(Exercise objective): Retype each line of the listing. Do not alter anything.

(Data block):
Simulation summary

At the DFT (PBEsol) level, the band of the rock of CH3 bonded to Si (the 3rd highest in wavenumber of 4 such; one mode per cell) at the reacting site after the step O-H* + SiMe3Cl → O-SiMe2Cl* + CH4 on OH-terminated α-cristobalite SiO2(101) with 4.9 single Si-OH groups per nm² (lateral cell size 1.6 nm²) (remark: not checked against measurements; the product may have lower forms) shows an infrared intensity (per cell, field normal to the surface) of 6.9 km/mol.
According to DFT (PBEsol), the band of the Si-H stretch of SiH bonded to three Si (one mode per cell) at the reacting site after the step PH3(g) → PH2* + H* (at the two atoms of one dimer (bare Si and bare Si)) on clean (2 × 1) Si(001) surface (lateral cell size 2.4 nm²) (remark: not checked against measurements; the product may have lower forms; rough, from few k-points) has an infrared intensity (per cell, summed over both in-plane directions) of 18 km/mol.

(Your solution):
Simulation summary

At the DFT (PBEsol) level, the band of the rock of CH3 bonded to Si (the 3rd highest in wavenumber of 4 such; one mode per cell) at the reacting site after the step O-H* + SiMe3Cl → O-SiMe2Cl* + CH4 on OH-terminated α-cristobalite SiO2(101) with 4.9 single Si-OH groups per nm² (lateral cell size 1.6 nm²) (remark: not checked against measurements; the product may have lower forms) shows an infrared intensity (per cell, field normal to the surface) of 6.9 km/mol.
According to DFT (PBEsol), the band of the Si-H stretch of SiH bonded to three Si (one mode per cell) at the reacting site after the step PH3(g) → PH2* + H* (at the two atoms of one dimer (bare Si and bare Si)) on clean (2 × 1) Si(001) surface (lateral cell size 2.4 nm²) (remark: not checked against measurements; the product may have lower forms; rough, from few k-points) has an infrared intensity (per cell, summed over both in-plane directions) of 18 km/mol.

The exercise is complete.